— Your task —
In the listing below, find the line containing "[DFT-LDA] Sn3Ge4Si3 (Cm), -3%" and the line containing "[PET-MAD-S 1.6 (machine-learned". Repeat exactly those two lines and every line between them, nothing more.

— Data to use —
crystal  symmetry  case  method  r2SCAN0 band gap with 6% exact exchange [eV]
RuTeSe  P2₁3  share: 6  r2SCAN0 with 6% exact exchange  0.90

DFT results

[DFT-LDA] Sn3Ge4Si3 (Cm), -3% biaxial strain in the (001) plane: near-Fermi-level density of states (DOS, window half-width ≈ 0.2 eV) = 0.105 states/eV per atom, strain energy E_s = 18.78 meV per atom, mean in-plane stress (negative in compression) = -3.988 GPa
[DFT (PBE)] magnesium zinc oxide (MgZn2O3) (Cm, #8): electron band mass = 0.22 m0
[PET-MAD-S 1.6 (machine-learned potential)] Ti2CN (P4/mmm, #123), +0.8% uniaxial strain along [100] (remark: without LO-TO splitting): ω_max(Γ) = 576 1/cm
[DFT (PBEsol)] ordered Cd0.5Hg0.5S (Cm, #8), -1% uniaxial strain along [100]: computed smallest direct gap = 0.252 eV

— Task solution —
[DFT-LDA] Sn3Ge4Si3 (Cm), -3% biaxial strain in the (001) plane: near-Fermi-level density of states (DOS, window half-width ≈ 0.2 eV) = 0.105 states/eV per atom, strain energy E_s = 18.78 meV per atom, mean in-plane stress (negative in compression) = -3.988 GPa
[DFT (PBE)] magnesium zinc oxide (MgZn2O3) (Cm, #8): electron band mass = 0.22 m0
[PET-MAD-S 1.6 (machine-learned potential)] Ti2CN (P4/mmm, #123), +0.8% uniaxial strain along [100] (remark: without LO-TO splitting): ω_max(Γ) = 576 1/cm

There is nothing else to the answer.